(Work order) Work through the records below and tally every line containing "phonon". Reply with the total alone.

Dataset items

Calculated properties

AM05 run on MgSiPBi (I2₁2₁2₁) finished: frequency of the lowest Γ-point optical mode (negative values denote imaginary frequencies) = 44.64 cm^-1
r2SCAN meta-GGA run on CdS (P4₂/mnm), [110] axis strained uniaxially by -2.4% finished: ⟨ε_⊥⟩ = 0.771 %
GGA-PBEsol run on Al₂Tl₂SSe₃ (P3m1), -1% equibiaxial strain in (0001) finished: energy relative to the unstrained structure = 1.612 meV atom⁻¹, average of the two in-plane principal stresses (tension taken as positive) = -1.172 GPa
GGA-PBEsol run on InAl₃N₂As₂ (Cm) finished: E_form = -0.42 eV atom⁻¹
r2SCAN meta-GGA run on Ru₃CN₂ (Amm2), same cell size and shape as Ta₃CN₂ (remark: without LO-TO splitting) finished: highest phonon wavenumber at q = 0 (without LO–TO splitting) = 664 cm^-1
r2SCAN meta-GGA run on MgZrAuAg (F4̄3m) (remark: without LO-TO splitting) finished: highest phonon wavenumber at q = 0 (without LO–TO splitting) = 237 cm^-1
HSE06 hybrid DFT run on CaSiSeO₆ (P312) (remark: without LO-TO splitting) finished: highest phonon wavenumber at q = 0 (without LO–TO splitting) = 808 cm^-1
GGA-PBEsol run on InAlSb₂ (R3m) (remark: without LO-TO splitting) finished: highest phonon wavenumber at q = 0 (without LO–TO splitting) = 314 cm^-1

(Output of the exercise) 4